**WHAT THE EXERCISE ASKS:** Reproduce, character for character, the entries from their opening line through the line with "vacuum work function: 4.7 eV".

**Recorded data:**

## BaSn₂Bi(11-20) slab (No. 166)
r2SCAN+rVV10 results
vacuum work function: 3.6 eV

## Nb₃W₂Si₃C(11-20) slab (No. 193)
r2SCAN+rVV10 results
vacuum work function: 4.6 eV

## HfMnSi(013) slab (No. 62)
r²SCAN results
vacuum work function: 4.1 eV

## RhCuAl₂(111) slab (No. 67)
r2SCAN+rVV10 results
vacuum work function: 4.4 eV

## Hf2N3H2 (C2/m), (010) surface
r2SCAN+D4 results
vacuum work function: 2.0 eV

## Ni₃Ga₂Ge(0001) slab (No. 187), different cut, spin-unpolarized
r²SCAN results
vacuum work function: 4.7 eV

## ReAu5Bi3Sb3As6 (P-3), (20-21) surface
r²SCAN results
vacuum work function: 4.5 eV

## Fe₃Al₈(10-1) slab (No. 15)
r²SCAN results
vacuum work function: 3.5 eV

**REPLY:**
## BaSn₂Bi(11-20) slab (No. 166)
r2SCAN+rVV10 results
vacuum work function: 3.6 eV

## Nb₃W₂Si₃C(11-20) slab (No. 193)
r2SCAN+rVV10 results
vacuum work function: 4.6 eV

## HfMnSi(013) slab (No. 62)
r²SCAN results
vacuum work function: 4.1 eV

## RhCuAl₂(111) slab (No. 67)
r2SCAN+rVV10 results
vacuum work function: 4.4 eV

## Hf2N3H2 (C2/m), (010) surface
r2SCAN+D4 results
vacuum work function: 2.0 eV

## Ni₃Ga₂Ge(0001) slab (No. 187), different cut, spin-unpolarized
r²SCAN results
vacuum work function: 4.7 eV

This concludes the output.